Reproduce only the stretch of entries below that begins at the first line and ends at the line holding "(010)-oriented orthorhombic LaBiO2Te".

Dataset entries
=-=-=-=-=

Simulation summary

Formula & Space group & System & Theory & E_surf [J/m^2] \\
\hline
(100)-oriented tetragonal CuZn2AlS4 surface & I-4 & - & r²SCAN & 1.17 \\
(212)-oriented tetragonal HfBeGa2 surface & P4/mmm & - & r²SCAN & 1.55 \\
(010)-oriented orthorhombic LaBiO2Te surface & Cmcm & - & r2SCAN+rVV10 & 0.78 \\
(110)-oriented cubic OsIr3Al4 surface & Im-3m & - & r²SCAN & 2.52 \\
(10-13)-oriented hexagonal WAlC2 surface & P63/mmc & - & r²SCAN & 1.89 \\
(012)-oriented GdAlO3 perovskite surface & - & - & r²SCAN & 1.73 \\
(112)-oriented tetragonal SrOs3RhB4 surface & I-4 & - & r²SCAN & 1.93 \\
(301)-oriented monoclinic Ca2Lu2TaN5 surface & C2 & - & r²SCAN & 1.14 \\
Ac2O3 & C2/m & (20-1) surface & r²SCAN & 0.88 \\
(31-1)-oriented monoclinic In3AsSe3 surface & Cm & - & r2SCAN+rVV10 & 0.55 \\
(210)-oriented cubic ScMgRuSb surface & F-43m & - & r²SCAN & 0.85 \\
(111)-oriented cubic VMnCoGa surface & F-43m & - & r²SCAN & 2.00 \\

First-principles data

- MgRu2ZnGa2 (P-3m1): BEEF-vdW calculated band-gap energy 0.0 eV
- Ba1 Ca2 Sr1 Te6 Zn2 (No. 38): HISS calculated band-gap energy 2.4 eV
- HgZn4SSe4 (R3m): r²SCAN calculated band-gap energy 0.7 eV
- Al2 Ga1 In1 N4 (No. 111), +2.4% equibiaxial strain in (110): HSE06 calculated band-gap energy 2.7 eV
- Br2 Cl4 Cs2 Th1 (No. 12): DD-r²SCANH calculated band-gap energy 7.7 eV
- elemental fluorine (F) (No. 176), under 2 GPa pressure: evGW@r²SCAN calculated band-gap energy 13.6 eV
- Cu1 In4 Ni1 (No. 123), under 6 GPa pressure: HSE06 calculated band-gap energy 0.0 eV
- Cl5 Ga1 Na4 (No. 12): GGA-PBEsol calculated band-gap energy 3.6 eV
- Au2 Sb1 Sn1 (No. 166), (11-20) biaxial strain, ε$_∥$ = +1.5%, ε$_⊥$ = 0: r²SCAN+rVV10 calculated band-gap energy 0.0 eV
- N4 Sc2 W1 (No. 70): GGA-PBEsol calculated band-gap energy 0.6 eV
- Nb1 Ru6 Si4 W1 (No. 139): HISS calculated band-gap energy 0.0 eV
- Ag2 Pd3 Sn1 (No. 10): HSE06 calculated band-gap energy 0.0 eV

=-=-=-=-=

Output for this task:
Simulation summary

Formula & Space group & System & Theory & E_surf [J/m^2] \\
\hline
(100)-oriented tetragonal CuZn2AlS4 surface & I-4 & - & r²SCAN & 1.17 \\
(212)-oriented tetragonal HfBeGa2 surface & P4/mmm & - & r²SCAN & 1.55 \\
(010)-oriented orthorhombic LaBiO2Te surface & Cmcm & - & r2SCAN+rVV10 & 0.78 \\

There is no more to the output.